• _PROBLEM STATEMENT_:
Below are entries. Copy exactly the lines running from the line that holds "Note that the" to the line that holds "In the case", with both ends included.

DATA FOR REVIEW START

Throughout this document, values are a machine-learned model's estimates of what the named functional would produce, not calculations or measurements. Some random noise has been added.

The pair binding strength (energy by which the neutral pair lies below its separate neutral constituents) that ML-HSE06 assigns to the first-neighbour pair formed by Zn at an interstitial site and one N atom in place of a host Ge atom in SiGe is about 3.0 eV.
Note on Mn substituting for Mo as a nearest neighbour of C at a site normally held by S in monolayer MoS2: neutral-state binding energy with ML-HSE06 is 1.16 eV.
For the Au(111)/baddeleyite-type ZrO2(001) interface after the addition of 6.2e14 N atoms per square centimetre (remark: not checked against measurements), ML-r2SCAN gives the interfacial work of separation (both surfaces relaxed, impurity retained by the one that binds it more strongly) as 0.3 J/m2.
The predicted pair dissociation energy (energy needed to split the neutral pair into isolated neutral defects) for one Al atom in an interstitial position paired with the Ga-on-Ge substitution at nearest-neighbour distance in Ge (Fd-3m), using ML-HSE06, is 1.3 eV.
Note that the ML-HSE06 binding energy (energy released when two neutral defects form a neutral pair) for substitutional In and a single Na atom replacing Si on neighbouring sites in Si (Fd-3m) is 1.2 eV.
The predicted relaxed work of separation for the Ga(010)/AlF3(10-10) (rhombohedral trifluoride structure) boundary decorated with 5.8 C atoms per square nanometre (remark: not checked against measurements), using ML-r2SCAN, is about 0.1 J/m².
Question: For the Er/Si(111) interface with an interstitial Al atom (remark: an idealized interface), what is the segregation energy in ML-r2SCAN? Answer: -3.35 eV.
ML-HSE06 puts the pair binding energy (neutral charge states, negative if unbound) for the Pt-on-Si substitution directly beside one Sn atom in place of a host Si atom in 4H-SiC at 0.5 eV.
In the case of fluorite-type ThO2(111) coated with W(110), with a sheet density of 5.5e14 O atoms per cm² at the boundary (remark: not checked against measurements), the work of separation from ML-r2SCAN is 0.8 J/m².
Estimated interfacial segregation energy for an extra Cl atom between lattice sites at the plane of contact between ZrW2 and Si(111) (remark: an idealized interface) (ML-r2SCAN): -3.4 eV.

Rough figures, taken from calculations and perturbed at random

{"formula": "zinc-blende GaP", "case": "0 state of N atom at an interstitial site, unpaired electrons: 1", "xc": "approximate r2SCAN", "long-range migration barrier (in all three dimensions) [eV]": 1.9}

Machine-learning estimates, not calculations

At the ML-estimated HSE06 level, Bi at a site normally held by Si and the Fe_i defect on neighbouring sites in diamond cubic Si (Fd-3m) (remark: shallow levels aren't counted) shows a +2/+1 level relative to the VBM of 0.33 eV.
At the estimated HSE06 level, the first-neighbour pair formed by Ta substituting for Hf and W on the Hf sublattice in ferroelectric orthorhombic HfO2 (remark: shallow levels aren't counted) shows a transition level above valence band (+2/+1) of 3.32 eV.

Machine-learning estimates, not calculations

* cubic Na$_{2}$S (111) covered by tetragonal W$_{2}$B (001): surrogate r2SCAN+rVV10 (remark: this method failed a lab check: work of separation) work of separation per unit area 0.8 J/m²
* tetragonal MgF$_{2}$ (100) covered by cubic Pd$_{13}$Te$_{3}$ (100): surrogate r2SCAN+rVV10 (remark: this method failed a lab check: work of separation) work of separation per unit area 0.5 J/m²
* monoclinic Ta$_{2}$Se$_{3}$ (10-1) covered by cubic Bi$_{2}$Ir$_{2}$O$_{7}$ (100): surrogate r2SCAN+rVV10 work of separation per unit area 0.9 J/m²
* trigonal MgI$_{2}$ (0001) covered by cubic PdAs$_{2}$ (111): surrogate r2SCAN+rVV10 (remark: this method failed a lab check: work of separation) work of separation per unit area 0.3 J/m²
* hexagonal ThNi$_{2}$ (10-11) covered by cubic Mo (110): surrogate r2SCAN+rVV10 work of separation per unit area 3.9 J/m²
* monoclinic MgV$_{2}$O$_{6}$ (001) covered by tetragonal TaTe$_{4}$ (110): surrogate r2SCAN+rVV10 (remark: this method failed a lab check: work of separation) work of separation per unit area 0.3 J/m²
* monoclinic Ga$_{4}$GeO$_{8}$ (001) covered by tetragonal In (110): surrogate r2SCAN+rVV10 (remark: this method failed a lab check: work of separation) work of separation per unit area 0.9 J/m²
* W (111) [Pm-3n] covered by cubic CoSi (111): surrogate r2SCAN+rVV10 work of separation per unit area 5.4 J/m²
* tetragonal BaSrTi$_{2}$O$_{6}$ (100) [perovskite (110)] covered by orthorhombic GdGaO$_{3}$ (001): surrogate r2SCAN+rVV10 work of separation per unit area 3 J/m²
* cubic LaRu$_{2}$ (111) covered by tetragonal W$_{5}$Si$_{3}$ (110): surrogate r2SCAN+rVV10 work of separation per unit area 3.2 J/m²
* Fm-3m KF(100) on P21/m ZrS3(001): surrogate r2SCAN+rVV10 work of separation per unit area 0.2 J/m²
* K (110)/baddeleyite-type HfO$_{2}$ (−111) stack: surrogate r2SCAN+rVV10 (remark: this method failed a lab check: a work of adhesion's change between two substrates) interface separation energy 0.6 J/m²
* orthorhombic Ti$_{9}$Se$_{2}$ (010) covered by cubic PtAl (110): surrogate r2SCAN+rVV10 work of separation per unit area 2.5 J/m²
* cubic AgCl (100) covered by monoclinic Sr$_{2}$Ru$_{3}$O$_{10}$ (10-1): surrogate r2SCAN+rVV10 (remark: this method failed a lab check: work of separation) work of separation per unit area 0.7 J/m²
* P21/c TaON(100) on P63mc AlN(11-20): surrogate r2SCAN+rVV10 work of separation per unit area 3.3 J/m²
* cubic ScNi$_{2}$ (100) covered by tetragonal YB$_{4}$ (001): surrogate r2SCAN+rVV10 work of separation per unit area 5.3 J/m²
* Pm-3n Nb3Sn(110) on Fd-3m NdPt2(110): surrogate r2SCAN+rVV10 work of separation per unit area 4.7 J/m²
* hexagonal ZnO (10-10) covered by trigonal TiTe$_{2}$ (0001): surrogate r2SCAN+rVV10 (remark: this method failed a lab check: work of separation) work of separation per unit area 0.5 J/m²
* cubic PaAs (100) covered by cubic ScPd$_{3}$ (111): surrogate r2SCAN+rVV10 work of separation per unit area 2.8 J/m²
* Fm-3m TaC(100) on Cmcm SrSn(111): surrogate r2SCAN+rVV10 work of separation per unit area 1.1 J/m²
* Cmcm TaB(001) on I4/mmm Pt2Si(101): surrogate r2SCAN+rVV10 work of separation per unit area 3.6 J/m²
* P-421c Pd4S(110) on Fm-3m SrO(100): surrogate r2SCAN+rVV10 (remark: this method failed a lab check: work of separation) work of separation per unit area 1.5 J/m²
* rhombohedral KLaS$_{2}$ (0001) covered by cubic GeTe (111): surrogate r2SCAN+rVV10 work of separation per unit area 0.7 J/m²
* cubic KH (110) covered by tetragonal Tb$_{2}$O$_{2}$Te (103): surrogate r2SCAN+rVV10 work of separation per unit area 0.6 J/m²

Estimated by a model fitted to DFT

Calculations on Pd2Si(11-21) on top of La10Si8O3(10-10) with ML-r2SCAN+rVV10 yield an ideal work of separation of 2.56 J m⁻².
With ML-r2SCAN+rVV10, we obtain for WO3(010) with an Au(001) overlayer (remark: this method failed a lab check: a work of adhesion's change between two substrates) an ideal work of separation of 0.42 J m⁻².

Estimated by a model fitted to DFT

P63/mmc Cd(0001) on F-43m CdTe(111)A
functional: estimated r²SCAN+rVV10
remark: this method failed a lab check: work of separation
work of separation: 0.5 J/m²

Estimated by a model fitted to DFT

Crystal	Symmetry	Case	Theory	Remark	Result
4H-SiC	P6₃mc, No. 186	(V_C + Clᵢ) complex	estimated HSE06	shallow levels aren't counted	transition level ε(3+/2+) measured from the VBM 0.55 eV
monoclinic HfO₂	-	(Y_Hf + V_Hf) complex	ML-predicted HSE06	shallow levels aren't counted	acceptor ionization energy (0/-) 1.11 eV
diamond cubic Si	Fd-3m, No. 227	(B_Si + Pd_Si) complex	ML-predicted HSE06	shallow levels aren't counted	transition level ε(+/0) measured from the VBM 0.31 eV
beta-Si₃N₄	-	(Lu_Si + V_N) complex	surrogate HSE06	shallow levels aren't counted	transition level ε(2+/0) measured from the VBM 1.22 eV
CuAu-type InGaAs₂	-	(C_As + Na_Ga) complex, alloy in an ordered configuration	ML-HSE06	shallow levels aren't counted	acceptor ionization energy (0/-) 0.13 eV
theta-Al₂O₃	-	(N_O + S_O) complex	estimated HSE06	shallow levels aren't counted	transition level ε(4+/3+) measured from the VBM 0.01 eV
zinc-blende GaP	F-43m, No. 216	(Zn_Ga + Nᵢ) complex	estimated HSE06	shallow levels aren't counted	transition level ε(-/2-) measured from the VBM 1.62 eV
alpha-quartz SiO₂	P3₂21, No. 154	(Hᵢ + Kᵢ) complex	ML-predicted HSE06	shallow levels aren't counted	transition level ε(2+/0) measured from the VBM 3.71 eV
This document contains no calculations or measurements, only machine-learned estimates of what each named method would give. Some random noise has been added.

Our ML-estimated HSE06 estimate of the capture energy (drop in energy on adding one neutral interstitial to the neutral cluster) for germanium containing an extra Cu atom between lattice sites attached to the vacancy-dopant cluster Se4V is 1.16 eV.
Modelling the 1NN complex of substitutional Mn on the Si site with Au on the Ge sublattice in SiGe with ML-estimated HSE06, one finds that the binding energy (cost of moving the two defects far apart, all species neutral) is 0.6 eV.
For an overlayer of Pd(111) on Ti-ended aluminium diboride-type TiB2(0001) with F at a coverage of 1/3 ML at the buried interface (remark: not checked against measurements), ML-estimated r2SCAN gives the interfacial work of separation as 2.1 J/m².
Question: For a film of Ru(0001) on PdCoO2(01-12) (delafossite structure) with B at a dose of 4.4e14 cm^-2 at the interface (remark: this method has passed no lab check, and failed one on pairs that react), what is the work of separation in ML-estimated r2SCAN+rVV10? Answer: 2.7 J/m².
Property: pairwise binding energy; system: a complex of an interstitial Co atom and substitutional O on the Si site at nearest-neighbour separation in SiGe (F-43m) (remark: all defects neutral); ML-estimated HSE06 value: 1.4 eV.
For Pt(111)/O-ended PtCoO2(0001) (delafossite structure) with S impurities at 4.2e14 cm⁻² between film and substrate (remark: this method has passed no lab check, and failed one on pairs that react), ML-estimated r2SCAN+rVV10 gives the relaxed work of separation as 0.44 J/m².
ML-estimated r2SCAN predicts the relaxed work of adhesion for Pd(001) bonded to ζ-Fe2N-type W2C(111) with H at 6.1 atoms per nm² in between (remark: not checked against measurements) to be 2.87 J/m2.
For the Sn(100)/HfSi2(111) (C49 structure) interface after the addition of N impurities at 1.4e15 cm⁻² (remark: not checked against measurements), we find the ML-estimated r2SCAN separation energy per unit area (after relaxation, impurity kept on the side that minimizes the energy) to be 0.34 J/m².
Result for an overlayer of Cr(110) on Zr-ended SrZrO3(101) (orthorhombic perovskite structure) with a sheet density of 3.0e14 B atoms per cm² at the buried interface (remark: this method failed a lab check: a work of adhesion's change between two substrates), ML-estimated r2SCAN+rVV10 level, work of separation (relaxed, with the impurity staying on whichever surface gives the lower energy): about 1.9 J/m2.
In the ML-estimated r2SCAN+rVV10 description of Au(111)/rhombohedral trifluoride-type AlF3(01-12) with 0.60 ML of S between film and substrate (remark: this method failed a lab check: a work of adhesion's change between two substrates), the relaxed film-substrate work of separation is about 0.4 J/m².
We consider the H interstitial and Be at a site normally held by Si in adjacent positions in the zircon, ZrSiO4 lattice, for which the ML-estimated HSE06 neutral-pair binding energy is 6.2 eV.
The value we adopt for the ML-estimated HSE06 binding energy (neutral pair relative to its separate neutral parts, positive if bound) of zircon, ZrSiO4 in which a vacancy on the O sublattice has captured an extra Ti atom between lattice sites is 2.7 eV.
[ML-estimated r2SCAN] The relaxed separation work for a film of In(101) on N-ended TaN(0001) (tungsten carbide structure) with O at a coverage of 1/4 ML at the interface (remark: not checked against measurements) is 1.61 J/m2.
The ML-estimated HSE06 functional places the pairwise binding energy for Y occupying one Si site and the P_C substitutional defect side by side in 4H-SiC (remark: all defects neutral) at 2.20 eV.
ML-estimated HSE06 | the Fe_i defect attached to a monovacancy with two B substituted in its first shell in germanium | sequential binding energy (energy with which the preformed neutral cluster holds one further neutral interstitial) | 3.8 eV

Rough figures, taken from calculations and perturbed at random

[approximate HSE06] hafnon, HfSiO4, substitutional N on the O site next to the Si_Hf substitutional defect: ε(+3/+1) referenced to the valence band edge = 2.06 eV
[approximate HSE06] monoclinic ZrO2, Sc occupying one Zr site as a nearest neighbour of one Si atom in place of a host Zr atom: 0/-1 charge-state transition energy above the VBM = 0.65 eV
[approximate HSE06] monoclinic Ga2O3, Zn on Ga's site: transition level for +1/0 relative to the VBM = 1.17 eV
[approximate HSE06] 4H-SiC (space group P63mc), As_Si-Mg_Si pair: transition level for 0/-1 relative to the VBM = 1.56 eV
[approximate HSE06] alpha-quartz SiO2, single Mg atom replacing Si adjacent to interstitial F (remark: Mg_Si–F_i(-3) may not be converged; Mg_Si–F_i can rearrange into a lower defect): E(-2/-3) − E_VBM = 4.82 eV
[approximate HSE06] polar orthorhombic HfO2, nearest-neighbor pair of titanium substituting for hafnium and a nitrogen atom occupying an oxygen site (remark: some electrons of N_O–Ti_Hf(-6) may be the host's own; N_O–Ti_Hf(-6) may not be converged): -5/-6 thermodynamic level (from VBM) = 6.02 eV
[approximate HSE06] α-Al2O3 (space group R-3c), Fe on Al's site: transition level above valence band (+1/0) = 1.27 eV
[approximate HSE06] β-Si3N4, nearest-neighbor pair of an O_i interstitial and an O interstitial (remark: O_i–O_i can rearrange into a lower defect): -1/-2 level relative to the VBM = 2.71 eV
[approximate HSE06] diamond, C vacancy next to Sn occupying one C site: +1/0 level relative to the VBM = 0.88 eV
[approximate HSE06] wurtzite GaN, nearest-neighbour pair of the Cd_Ga substitutional defect and the Cd_Ga substitutional defect: transition level above valence band (+1/0) = 0.12 eV
[approximate HSE06] rhombohedral LaAlO3 (space group R-3c), extra H atom between lattice sites immediately neighbouring a single Al vacancy (remark: at or just beyond a band edge in HSE06): -2/-4 level relative to the VBM = 4.89 eV
[approximate HSE06] h-BN (space group P63/mmc), Mg on the B sublattice immediately neighbouring the C_N substitutional defect (remark: C_N–Mg_B(-1) has rearranged away from the named sites): transition level above valence band (0/-1) = 2.39 eV
[approximate HSE06] wurtzite AlN (space group P63mc), Ca occupying one Al site immediately neighbouring the Zn-on-Al substitution: location of ε(0/-1) above the valence band edge = 1.49 eV
[approximate HSE06] MgO (space group Fm-3m), N on O's site next to N on O's site (remark: N_O–N_O(+4) may not be converged): (+4/+3) level measured from the valence band maximum = 0.28 eV
[approximate HSE06] HfZrO4 (space group Pc), 1NN complex of a vacancy on the O sublattice with the Mg_Hf substitutional defect, an ordered alloy (remark: the host may rearrange around Mg_Hf–v_O(+2); a lower state of Mg_Hf–v_O(+2) may be missing): transition level above valence band (+2/0) = 1.11 eV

DATA FOR REVIEW END

• _REPLY TO THE TASK_:
Note that the ML-HSE06 binding energy (energy released when two neutral defects form a neutral pair) for substitutional In and a single Na atom replacing Si on neighbouring sites in Si (Fd-3m) is 1.2 eV.
The predicted relaxed work of separation for the Ga(010)/AlF3(10-10) (rhombohedral trifluoride structure) boundary decorated with 5.8 C atoms per square nanometre (remark: not checked against measurements), using ML-r2SCAN, is about 0.1 J/m².
Question: For the Er/Si(111) interface with an interstitial Al atom (remark: an idealized interface), what is the segregation energy in ML-r2SCAN? Answer: -3.35 eV.
ML-HSE06 puts the pair binding energy (neutral charge states, negative if unbound) for the Pt-on-Si substitution directly beside one Sn atom in place of a host Si atom in 4H-SiC at 0.5 eV.
In the case of fluorite-type ThO2(111) coated with W(110), with a sheet density of 5.5e14 O atoms per cm² at the boundary (remark: not checked against measurements), the work of separation from ML-r2SCAN is 0.8 J/m².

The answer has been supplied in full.